### EXERCISE AIM:
From the records below, output exactly the lines running from the line containing "Si 9.377 8.984 4.761" through the line containing "O 3.158 7.5 7.486", and no others.
Segment Start: DATA SHOWN
O 3.341 10.434 4.409
O 0.675 10.426 4.522
O 8.227 7.687 4.617
Si 5.706 4.357 4.802
O 6.741 5.58 4.767
O 5.967 10.076 4.833
H 10.335 5.495 4.901
Si 9.353 8.786 4.963
Si 7.306 10.998 5.01
O 2.277 0.371 5.394
O 8.596 10.134 5.406
O 6.329 3.074 5.577
O 4.357 4.793 5.592
Si 3.579 1.295 5.679
C 10.242 5.437 5.99
H 9.182 5.299 6.227
O 10.283 8.293 6.184
H 10.79 4.546 6.312
O 7.227 -0.198 6.456
O 4.655 0.438 6.53
O 3.161 2.609 6.525
O 8.706 2.591 6.512
O 0.633 7.141 6.721
Si 3.541 4.147 6.844
Si 10.955 6.937 6.758
Si 7.204 2.953 6.939
H 9.387 2.94 7.123
O 2.165 4.966 7.072
H 7.421 9.03 7.288
Si 6.02 0.337 7.391
O 3.171 7.346 7.488
Si 1.817 6.462 7.595
O 7.089 4.383 7.713
O 6.483 1.816 7.867
O 5.687 6.59 8.128
O 4.479 4.247 8.177
H 8.42 10.137 8.241
C 7.598 9.418 8.295
H 1.921 9.514 8.327
O 10.764 6.952 8.389
O 5.635 11.575 8.396
H 9.221 0.689 8.479
Si 4.416 7.536 8.513
O 4.82 9.085 8.542
O 9.941 3.601 8.595
Si 5.867 5.032 8.56
H 9.918 4.564 8.681
H 0.764 10.778 8.752
H 7.925 8.568 8.903
Si 6.028 10.096 8.967
O 1.267 6.389 9.127
C 1.667 10.256 9.091
H 2.485 10.982 9.122
H 10.792 0.655 9.305
C 9.734 0.911 9.421
H 3.702 1.853 9.534
Si 9.509 2.668 9.887
Si -0.079 6.947 9.863
O 3.917 6.975 9.935
O 6.23 4.904 10.128
H 9.304 0.273 10.2
O 7.966 2.922 10.322
C 3.586 1.403 10.526
H 4.196 0.494 10.562
O 11.223 5.651 10.572
O 0.225 8.337 10.631
O 6.054 10.19 10.588
H 2.536 1.12 10.655
Si 1.379 9.511 10.746
H 9.18 10.361 10.709
O 10.477 3.129 11.101
Si 6.895 3.82 11.145
H 8.839 8.683 11.139
Si 3.355 7.34 11.394
O 2.727 8.827 11.371

A cell of the film after the gas was taken out (10 C, 30 H, 55 O and 30 Si atoms), relaxed in r2SCAN+rVV10:
125
Lattice="11.9381 -0.1924 -0.2767 -0.1928 12.2302 -0.2485 -0.2786 -0.251 11.684" pbc="T T T"
Si 3.552 7.648 -0.17
C 9.117 9.701 -0.19
O 3.004 9.169 -0.05
O 1.281 11.12 0.022
O 5.802 3.096 0.058
O 3.349 4.123 0.106
O 0.765 4.548 0.152
O 2.396 6.591 0.209
Si 7.417 10.201 0.275
H 0.025 1.534 0.35
Si 4.242 2.797 0.369
Si 2.189 5.064 0.745
O 10.322 5.086 0.726
H 9.755 9.723 0.696
O 4.812 7.39 0.791
O 7.728 4.694 0.859
O 7.406 11.627 1.08
H 1.482 2.026 1.215
C 0.585 1.406 1.279
O 6.79 9.091 1.285
Si 0.851 11.895 1.374
H 11.715 7.677 1.637
H 9.469 2.194 1.696
Si 9.11 4.636 1.711
O 11.553 10.859 1.748
Si 5.765 8.02 1.911
O 4.136 2.469 1.977
H -0.02 1.798 2.103
H 1.416 8.441 2.28
C 9.438 2.987 2.452
O 2.05 11.87 2.501
O 6.475 1.43 2.579
C 2.198 5.004 2.584
O 6.59 6.822 2.583
O 5.269 11.276 2.65
Si 6.848 -0.13 2.67
C 0.402 8.337 2.683
H 2.059 3.979 2.942
O 8.963 5.738 2.907
H 10.398 2.995 2.979
H 3.151 5.372 2.982
H 1.397 5.624 2.997
O 4.834 8.709 3.047
Si 11.659 9.762 2.95
Si 5.242 2.315 3.137
H 8.66 2.721 3.174
H 0.458 7.663 3.546
O 10.144 9.601 3.491
O 5.865 3.746 3.575
Si 7.753 6.518 3.648
Si 4.834 10.157 3.747
O 7.596 11.854 3.723
Si 2.078 11.416 4.065
O 8.306 7.882 4.286
O 3.365 10.465 4.315
O 0.705 10.613 4.373
O 4.596 1.651 4.465
Si 9.377 8.984 4.761
O 7.11 5.651 4.856
O 5.943 10.195 4.941
Si 6.249 4.307 5.044
Si 7.297 11.089 5.119
H 10.186 5.235 5.197
O 2.411 0.469 5.305
O 8.562 10.171 5.495
Si 3.717 1.295 5.777
O 7.181 3.193 5.814
O 4.866 4.61 5.846
O 10.462 8.349 5.754
C 10.131 5.53 6.25
H 9.076 5.633 6.523
O 0.697 7.101 6.48
O 7.245 -0.089 6.564
O 3.278 2.639 6.567
Si 11.039 7.088 6.581
O 4.612 0.369 6.761
H 10.549 4.712 6.85
Si 3.718 4.157 6.91
O 2.39 5.083 6.87
H 7.408 9.02 7.313
Si 7.384 3.059 7.425
Si 1.865 6.514 7.439
Si 6.033 0.383 7.536
O 3.158 7.5 7.486
O 6.361 1.911 7.969
O 8.863 2.734 8.001
O 6.98 4.52 7.984
O 10.935 7.496 8.16
O 5.588 6.678 8.309
C 7.617 9.367 8.328
H 8.482 10.033 8.284
O 4.378 4.311 8.394
H 2.186 9.677 8.366
Si 4.334 7.675 8.588
O 4.824 9.198 8.596
O 5.784 11.635 8.564
Si 5.731 5.139 8.793
H 1.182 11.046 8.839
O 1.204 6.412 8.932
H 7.9 8.482 8.907
Si 6.099 10.107 9.053
C 2.019 10.412 9.156
H 2.908 11.044 9.218
H 8.697 0.153 9.52
H 10.445 0.444 9.499
Si 9.136 2.534 9.62
Si -0.037 7.215 9.652
C 9.499 0.764 9.949
H 3.677 1.379 9.958
O 3.745 7.176 9.997
O 10.337 3.511 10.1
O 11.085 6.034 10.345
O 7.776 2.962 10.404
O 6.059 5.005 10.366
O 0.416 8.515 10.494
O 6.153 10.119 10.675
Si 1.546 9.668 10.77
H 9.292 10.114 10.751
H 9.532 0.555 11.024
C 3.449 1.136 11.002
H 2.385 0.899 11.066
Si 10.968 4.615 11.103
H 8.85 8.432 11.091
H 4.021 0.239 11.267
Si 6.707 3.813 11.268

A cell of the film with the gas or its products, at a minimum along the reaction's path (10 C, 32 H, 56 O and 30 Si atoms), relaxed in r2SCAN+rVV10:
128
Segment End: DATA SHOWN
### ANSWER TO THIS PROBLEM:
Si 9.377 8.984 4.761
O 7.11 5.651 4.856
O 5.943 10.195 4.941
Si 6.249 4.307 5.044
Si 7.297 11.089 5.119
H 10.186 5.235 5.197
O 2.411 0.469 5.305
O 8.562 10.171 5.495
Si 3.717 1.295 5.777
O 7.181 3.193 5.814
O 4.866 4.61 5.846
O 10.462 8.349 5.754
C 10.131 5.53 6.25
H 9.076 5.633 6.523
O 0.697 7.101 6.48
O 7.245 -0.089 6.564
O 3.278 2.639 6.567
Si 11.039 7.088 6.581
O 4.612 0.369 6.761
H 10.549 4.712 6.85
Si 3.718 4.157 6.91
O 2.39 5.083 6.87
H 7.408 9.02 7.313
Si 7.384 3.059 7.425
Si 1.865 6.514 7.439
Si 6.033 0.383 7.536
O 3.158 7.5 7.486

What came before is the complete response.